ASSIGNMENT: Below are the records; give again exactly the line with "Ga 3.881 0.04 8.849", the line with "P 1.948 4.203 12.745", and each line that lies between them, and nothing besides.

DATA RECORDS:
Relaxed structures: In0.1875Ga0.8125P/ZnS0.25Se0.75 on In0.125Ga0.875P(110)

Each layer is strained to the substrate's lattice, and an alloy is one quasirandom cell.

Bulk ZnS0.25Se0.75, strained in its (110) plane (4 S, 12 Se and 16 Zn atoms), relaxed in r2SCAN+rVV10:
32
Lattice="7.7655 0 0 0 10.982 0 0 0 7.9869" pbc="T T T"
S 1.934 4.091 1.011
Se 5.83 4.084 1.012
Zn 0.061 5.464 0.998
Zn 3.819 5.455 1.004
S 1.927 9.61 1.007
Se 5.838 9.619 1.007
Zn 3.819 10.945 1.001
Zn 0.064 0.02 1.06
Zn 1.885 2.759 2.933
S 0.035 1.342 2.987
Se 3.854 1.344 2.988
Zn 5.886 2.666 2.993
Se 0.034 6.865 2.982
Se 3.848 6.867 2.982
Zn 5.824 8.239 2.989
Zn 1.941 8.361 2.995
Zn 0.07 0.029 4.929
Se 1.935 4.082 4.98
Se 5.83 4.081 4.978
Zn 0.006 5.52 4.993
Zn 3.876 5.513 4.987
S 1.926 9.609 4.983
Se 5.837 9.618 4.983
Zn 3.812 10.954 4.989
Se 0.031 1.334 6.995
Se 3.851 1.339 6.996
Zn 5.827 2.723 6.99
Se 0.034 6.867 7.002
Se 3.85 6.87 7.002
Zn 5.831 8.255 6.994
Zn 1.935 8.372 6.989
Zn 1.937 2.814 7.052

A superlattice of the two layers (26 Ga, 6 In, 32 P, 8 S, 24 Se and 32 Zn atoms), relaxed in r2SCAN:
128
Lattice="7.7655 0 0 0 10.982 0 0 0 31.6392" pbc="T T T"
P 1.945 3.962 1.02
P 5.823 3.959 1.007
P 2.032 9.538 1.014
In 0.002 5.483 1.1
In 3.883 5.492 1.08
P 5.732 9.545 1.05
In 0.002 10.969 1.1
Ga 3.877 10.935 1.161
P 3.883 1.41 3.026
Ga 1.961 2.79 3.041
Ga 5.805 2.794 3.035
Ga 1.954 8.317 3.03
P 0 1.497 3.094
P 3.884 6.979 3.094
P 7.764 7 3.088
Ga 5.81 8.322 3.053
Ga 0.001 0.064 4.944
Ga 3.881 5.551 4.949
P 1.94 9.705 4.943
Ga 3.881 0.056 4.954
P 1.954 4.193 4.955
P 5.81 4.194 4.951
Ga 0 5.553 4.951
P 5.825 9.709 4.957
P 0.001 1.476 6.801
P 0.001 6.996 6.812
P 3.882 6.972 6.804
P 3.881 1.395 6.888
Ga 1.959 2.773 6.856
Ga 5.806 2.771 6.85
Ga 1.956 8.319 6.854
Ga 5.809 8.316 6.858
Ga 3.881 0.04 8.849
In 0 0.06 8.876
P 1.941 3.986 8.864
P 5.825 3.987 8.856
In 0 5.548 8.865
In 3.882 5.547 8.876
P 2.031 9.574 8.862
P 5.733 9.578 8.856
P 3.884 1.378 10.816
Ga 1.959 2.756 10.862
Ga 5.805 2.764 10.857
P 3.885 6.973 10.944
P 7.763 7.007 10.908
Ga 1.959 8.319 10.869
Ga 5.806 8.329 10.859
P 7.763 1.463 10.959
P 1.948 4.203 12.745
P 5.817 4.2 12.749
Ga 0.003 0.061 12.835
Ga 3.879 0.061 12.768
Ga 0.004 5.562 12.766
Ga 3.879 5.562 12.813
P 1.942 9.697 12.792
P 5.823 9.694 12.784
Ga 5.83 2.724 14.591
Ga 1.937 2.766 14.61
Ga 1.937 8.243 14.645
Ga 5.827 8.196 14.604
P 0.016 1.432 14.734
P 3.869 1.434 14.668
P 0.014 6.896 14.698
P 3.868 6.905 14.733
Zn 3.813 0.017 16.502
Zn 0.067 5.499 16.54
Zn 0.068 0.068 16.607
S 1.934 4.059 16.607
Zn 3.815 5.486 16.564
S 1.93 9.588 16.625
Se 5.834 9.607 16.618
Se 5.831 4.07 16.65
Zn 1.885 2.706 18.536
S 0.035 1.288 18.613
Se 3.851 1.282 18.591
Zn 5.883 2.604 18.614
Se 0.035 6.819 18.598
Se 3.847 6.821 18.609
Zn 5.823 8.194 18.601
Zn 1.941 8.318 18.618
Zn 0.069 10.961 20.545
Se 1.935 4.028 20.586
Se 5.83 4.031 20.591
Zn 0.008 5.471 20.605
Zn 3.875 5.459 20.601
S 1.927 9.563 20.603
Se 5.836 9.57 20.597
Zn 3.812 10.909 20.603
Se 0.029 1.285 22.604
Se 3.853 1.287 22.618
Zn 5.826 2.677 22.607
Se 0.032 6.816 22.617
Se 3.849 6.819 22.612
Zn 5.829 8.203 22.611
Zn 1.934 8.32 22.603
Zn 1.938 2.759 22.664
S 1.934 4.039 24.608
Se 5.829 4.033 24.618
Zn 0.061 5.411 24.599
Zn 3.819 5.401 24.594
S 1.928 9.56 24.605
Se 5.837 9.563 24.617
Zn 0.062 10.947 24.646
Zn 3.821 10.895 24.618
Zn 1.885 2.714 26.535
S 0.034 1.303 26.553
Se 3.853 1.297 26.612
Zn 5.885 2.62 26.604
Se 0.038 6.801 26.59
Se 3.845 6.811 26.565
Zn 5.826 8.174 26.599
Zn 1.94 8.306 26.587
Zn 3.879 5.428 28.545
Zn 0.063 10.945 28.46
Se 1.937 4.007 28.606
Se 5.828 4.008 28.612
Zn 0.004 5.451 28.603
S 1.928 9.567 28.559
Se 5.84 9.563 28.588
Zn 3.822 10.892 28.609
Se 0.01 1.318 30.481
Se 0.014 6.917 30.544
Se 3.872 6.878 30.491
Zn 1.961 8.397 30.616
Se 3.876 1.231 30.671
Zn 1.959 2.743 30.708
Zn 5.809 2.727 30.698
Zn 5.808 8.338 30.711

THE COMPLETED TASK:
Ga 3.881 0.04 8.849
In 0 0.06 8.876
P 1.941 3.986 8.864
P 5.825 3.987 8.856
In 0 5.548 8.865
In 3.882 5.547 8.876
P 2.031 9.574 8.862
P 5.733 9.578 8.856
P 3.884 1.378 10.816
Ga 1.959 2.756 10.862
Ga 5.805 2.764 10.857
P 3.885 6.973 10.944
P 7.763 7.007 10.908
Ga 1.959 8.319 10.869
Ga 5.806 8.329 10.859
P 7.763 1.463 10.959
P 1.948 4.203 12.745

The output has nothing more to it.